▸ **AIM OF THE TASK**
Please output each entry in the material beneath exactly as shown.

▸ **RECORDS FOR PROCESSING**
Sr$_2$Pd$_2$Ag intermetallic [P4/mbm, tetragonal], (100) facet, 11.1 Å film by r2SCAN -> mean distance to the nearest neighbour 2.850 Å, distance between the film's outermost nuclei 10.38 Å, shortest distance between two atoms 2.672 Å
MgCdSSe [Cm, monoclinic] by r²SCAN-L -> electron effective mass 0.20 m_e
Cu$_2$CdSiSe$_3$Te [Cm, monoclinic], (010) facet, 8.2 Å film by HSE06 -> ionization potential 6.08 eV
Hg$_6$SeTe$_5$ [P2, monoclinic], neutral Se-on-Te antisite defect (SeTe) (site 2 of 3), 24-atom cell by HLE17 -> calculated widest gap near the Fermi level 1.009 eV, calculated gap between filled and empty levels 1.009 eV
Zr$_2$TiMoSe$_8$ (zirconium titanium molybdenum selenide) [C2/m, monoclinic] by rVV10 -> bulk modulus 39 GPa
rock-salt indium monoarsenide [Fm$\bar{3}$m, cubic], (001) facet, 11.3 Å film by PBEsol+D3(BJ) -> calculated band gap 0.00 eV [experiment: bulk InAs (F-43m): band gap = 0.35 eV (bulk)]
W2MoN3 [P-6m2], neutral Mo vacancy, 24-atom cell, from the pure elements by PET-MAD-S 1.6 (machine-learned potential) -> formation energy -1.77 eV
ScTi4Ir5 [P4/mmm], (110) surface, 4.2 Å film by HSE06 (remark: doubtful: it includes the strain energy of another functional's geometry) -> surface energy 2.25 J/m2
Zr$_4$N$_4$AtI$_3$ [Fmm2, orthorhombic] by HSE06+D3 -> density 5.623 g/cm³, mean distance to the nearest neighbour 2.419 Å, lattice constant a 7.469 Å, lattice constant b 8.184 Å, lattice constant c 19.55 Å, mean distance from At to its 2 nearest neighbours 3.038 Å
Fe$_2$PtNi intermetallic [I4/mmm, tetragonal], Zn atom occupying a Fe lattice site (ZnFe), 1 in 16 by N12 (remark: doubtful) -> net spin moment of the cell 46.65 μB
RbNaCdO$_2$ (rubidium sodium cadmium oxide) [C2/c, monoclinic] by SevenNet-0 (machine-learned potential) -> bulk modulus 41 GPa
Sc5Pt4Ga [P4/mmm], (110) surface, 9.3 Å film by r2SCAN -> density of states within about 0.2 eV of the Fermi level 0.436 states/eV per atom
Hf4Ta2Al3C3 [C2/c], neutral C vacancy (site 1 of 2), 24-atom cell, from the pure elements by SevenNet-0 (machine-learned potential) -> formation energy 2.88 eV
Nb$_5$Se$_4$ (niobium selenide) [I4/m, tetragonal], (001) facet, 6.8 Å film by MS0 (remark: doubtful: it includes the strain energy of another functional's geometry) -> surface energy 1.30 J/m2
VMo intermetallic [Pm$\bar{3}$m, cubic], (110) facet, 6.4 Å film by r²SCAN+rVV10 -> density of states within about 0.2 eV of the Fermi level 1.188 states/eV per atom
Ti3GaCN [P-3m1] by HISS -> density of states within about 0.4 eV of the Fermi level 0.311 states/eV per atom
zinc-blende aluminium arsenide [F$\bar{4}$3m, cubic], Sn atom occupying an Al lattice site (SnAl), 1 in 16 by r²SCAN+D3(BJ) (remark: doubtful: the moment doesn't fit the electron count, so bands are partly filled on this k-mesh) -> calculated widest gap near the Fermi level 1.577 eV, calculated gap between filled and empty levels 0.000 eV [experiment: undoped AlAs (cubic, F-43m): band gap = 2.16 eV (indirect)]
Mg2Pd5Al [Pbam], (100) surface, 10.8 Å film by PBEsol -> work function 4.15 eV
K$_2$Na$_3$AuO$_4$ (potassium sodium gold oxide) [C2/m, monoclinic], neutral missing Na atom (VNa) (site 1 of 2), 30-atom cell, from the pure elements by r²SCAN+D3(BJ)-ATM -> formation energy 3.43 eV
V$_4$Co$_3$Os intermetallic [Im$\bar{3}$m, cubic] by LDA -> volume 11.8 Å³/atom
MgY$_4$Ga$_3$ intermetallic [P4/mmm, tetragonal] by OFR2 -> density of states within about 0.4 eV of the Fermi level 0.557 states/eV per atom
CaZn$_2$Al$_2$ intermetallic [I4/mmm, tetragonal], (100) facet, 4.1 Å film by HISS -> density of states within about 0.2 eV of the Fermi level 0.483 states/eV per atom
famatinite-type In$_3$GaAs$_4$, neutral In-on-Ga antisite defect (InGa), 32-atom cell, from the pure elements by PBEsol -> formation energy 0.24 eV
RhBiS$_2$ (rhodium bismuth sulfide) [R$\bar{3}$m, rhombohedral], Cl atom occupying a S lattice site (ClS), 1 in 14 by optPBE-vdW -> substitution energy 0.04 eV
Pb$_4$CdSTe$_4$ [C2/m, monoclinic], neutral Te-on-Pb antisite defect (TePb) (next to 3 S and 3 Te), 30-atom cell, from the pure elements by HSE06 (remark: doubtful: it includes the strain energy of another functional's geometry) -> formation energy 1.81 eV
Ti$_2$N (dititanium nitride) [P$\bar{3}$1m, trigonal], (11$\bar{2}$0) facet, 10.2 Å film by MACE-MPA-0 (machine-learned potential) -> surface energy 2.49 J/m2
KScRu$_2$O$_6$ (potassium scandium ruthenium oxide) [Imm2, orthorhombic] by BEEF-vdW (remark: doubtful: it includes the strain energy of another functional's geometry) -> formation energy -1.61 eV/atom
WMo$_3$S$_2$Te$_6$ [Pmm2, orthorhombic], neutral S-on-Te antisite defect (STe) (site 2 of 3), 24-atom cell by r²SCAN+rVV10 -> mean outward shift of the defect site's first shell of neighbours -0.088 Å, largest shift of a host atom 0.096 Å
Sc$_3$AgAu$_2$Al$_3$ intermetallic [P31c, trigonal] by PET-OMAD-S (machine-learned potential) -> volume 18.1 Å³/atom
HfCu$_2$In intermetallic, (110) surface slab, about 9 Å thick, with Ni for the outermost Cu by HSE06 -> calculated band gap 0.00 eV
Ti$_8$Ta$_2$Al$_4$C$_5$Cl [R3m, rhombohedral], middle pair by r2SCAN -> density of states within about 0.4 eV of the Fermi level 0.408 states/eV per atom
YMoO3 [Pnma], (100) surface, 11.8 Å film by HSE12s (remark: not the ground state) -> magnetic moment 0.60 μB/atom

▸ **TASK ANSWER**
Sr$_2$Pd$_2$Ag intermetallic [P4/mbm, tetragonal], (100) facet, 11.1 Å film by r2SCAN -> mean distance to the nearest neighbour 2.850 Å, distance between the film's outermost nuclei 10.38 Å, shortest distance between two atoms 2.672 Å
MgCdSSe [Cm, monoclinic] by r²SCAN-L -> electron effective mass 0.20 m_e
Cu$_2$CdSiSe$_3$Te [Cm, monoclinic], (010) facet, 8.2 Å film by HSE06 -> ionization potential 6.08 eV
Hg$_6$SeTe$_5$ [P2, monoclinic], neutral Se-on-Te antisite defect (SeTe) (site 2 of 3), 24-atom cell by HLE17 -> calculated widest gap near the Fermi level 1.009 eV, calculated gap between filled and empty levels 1.009 eV
Zr$_2$TiMoSe$_8$ (zirconium titanium molybdenum selenide) [C2/m, monoclinic] by rVV10 -> bulk modulus 39 GPa
rock-salt indium monoarsenide [Fm$\bar{3}$m, cubic], (001) facet, 11.3 Å film by PBEsol+D3(BJ) -> calculated band gap 0.00 eV [experiment: bulk InAs (F-43m): band gap = 0.35 eV (bulk)]
W2MoN3 [P-6m2], neutral Mo vacancy, 24-atom cell, from the pure elements by PET-MAD-S 1.6 (machine-learned potential) -> formation energy -1.77 eV
ScTi4Ir5 [P4/mmm], (110) surface, 4.2 Å film by HSE06 (remark: doubtful: it includes the strain energy of another functional's geometry) -> surface energy 2.25 J/m2
Zr$_4$N$_4$AtI$_3$ [Fmm2, orthorhombic] by HSE06+D3 -> density 5.623 g/cm³, mean distance to the nearest neighbour 2.419 Å, lattice constant a 7.469 Å, lattice constant b 8.184 Å, lattice constant c 19.55 Å, mean distance from At to its 2 nearest neighbours 3.038 Å
Fe$_2$PtNi intermetallic [I4/mmm, tetragonal], Zn atom occupying a Fe lattice site (ZnFe), 1 in 16 by N12 (remark: doubtful) -> net spin moment of the cell 46.65 μB
RbNaCdO$_2$ (rubidium sodium cadmium oxide) [C2/c, monoclinic] by SevenNet-0 (machine-learned potential) -> bulk modulus 41 GPa
Sc5Pt4Ga [P4/mmm], (110) surface, 9.3 Å film by r2SCAN -> density of states within about 0.2 eV of the Fermi level 0.436 states/eV per atom
Hf4Ta2Al3C3 [C2/c], neutral C vacancy (site 1 of 2), 24-atom cell, from the pure elements by SevenNet-0 (machine-learned potential) -> formation energy 2.88 eV
Nb$_5$Se$_4$ (niobium selenide) [I4/m, tetragonal], (001) facet, 6.8 Å film by MS0 (remark: doubtful: it includes the strain energy of another functional's geometry) -> surface energy 1.30 J/m2
VMo intermetallic [Pm$\bar{3}$m, cubic], (110) facet, 6.4 Å film by r²SCAN+rVV10 -> density of states within about 0.2 eV of the Fermi level 1.188 states/eV per atom
Ti3GaCN [P-3m1] by HISS -> density of states within about 0.4 eV of the Fermi level 0.311 states/eV per atom
zinc-blende aluminium arsenide [F$\bar{4}$3m, cubic], Sn atom occupying an Al lattice site (SnAl), 1 in 16 by r²SCAN+D3(BJ) (remark: doubtful: the moment doesn't fit the electron count, so bands are partly filled on this k-mesh) -> calculated widest gap near the Fermi level 1.577 eV, calculated gap between filled and empty levels 0.000 eV [experiment: undoped AlAs (cubic, F-43m): band gap = 2.16 eV (indirect)]
Mg2Pd5Al [Pbam], (100) surface, 10.8 Å film by PBEsol -> work function 4.15 eV
K$_2$Na$_3$AuO$_4$ (potassium sodium gold oxide) [C2/m, monoclinic], neutral missing Na atom (VNa) (site 1 of 2), 30-atom cell, from the pure elements by r²SCAN+D3(BJ)-ATM -> formation energy 3.43 eV
V$_4$Co$_3$Os intermetallic [Im$\bar{3}$m, cubic] by LDA -> volume 11.8 Å³/atom
MgY$_4$Ga$_3$ intermetallic [P4/mmm, tetragonal] by OFR2 -> density of states within about 0.4 eV of the Fermi level 0.557 states/eV per atom
CaZn$_2$Al$_2$ intermetallic [I4/mmm, tetragonal], (100) facet, 4.1 Å film by HISS -> density of states within about 0.2 eV of the Fermi level 0.483 states/eV per atom
famatinite-type In$_3$GaAs$_4$, neutral In-on-Ga antisite defect (InGa), 32-atom cell, from the pure elements by PBEsol -> formation energy 0.24 eV
RhBiS$_2$ (rhodium bismuth sulfide) [R$\bar{3}$m, rhombohedral], Cl atom occupying a S lattice site (ClS), 1 in 14 by optPBE-vdW -> substitution energy 0.04 eV
Pb$_4$CdSTe$_4$ [C2/m, monoclinic], neutral Te-on-Pb antisite defect (TePb) (next to 3 S and 3 Te), 30-atom cell, from the pure elements by HSE06 (remark: doubtful: it includes the strain energy of another functional's geometry) -> formation energy 1.81 eV
Ti$_2$N (dititanium nitride) [P$\bar{3}$1m, trigonal], (11$\bar{2}$0) facet, 10.2 Å film by MACE-MPA-0 (machine-learned potential) -> surface energy 2.49 J/m2
KScRu$_2$O$_6$ (potassium scandium ruthenium oxide) [Imm2, orthorhombic] by BEEF-vdW (remark: doubtful: it includes the strain energy of another functional's geometry) -> formation energy -1.61 eV/atom
WMo$_3$S$_2$Te$_6$ [Pmm2, orthorhombic], neutral S-on-Te antisite defect (STe) (site 2 of 3), 24-atom cell by r²SCAN+rVV10 -> mean outward shift of the defect site's first shell of neighbours -0.088 Å, largest shift of a host atom 0.096 Å
Sc$_3$AgAu$_2$Al$_3$ intermetallic [P31c, trigonal] by PET-OMAD-S (machine-learned potential) -> volume 18.1 Å³/atom
HfCu$_2$In intermetallic, (110) surface slab, about 9 Å thick, with Ni for the outermost Cu by HSE06 -> calculated band gap 0.00 eV
Ti$_8$Ta$_2$Al$_4$C$_5$Cl [R3m, rhombohedral], middle pair by r2SCAN -> density of states within about 0.4 eV of the Fermi level 0.408 states/eV per atom
YMoO3 [Pnma], (100) surface, 11.8 Å film by HSE12s (remark: not the ground state) -> magnetic moment 0.60 μB/atom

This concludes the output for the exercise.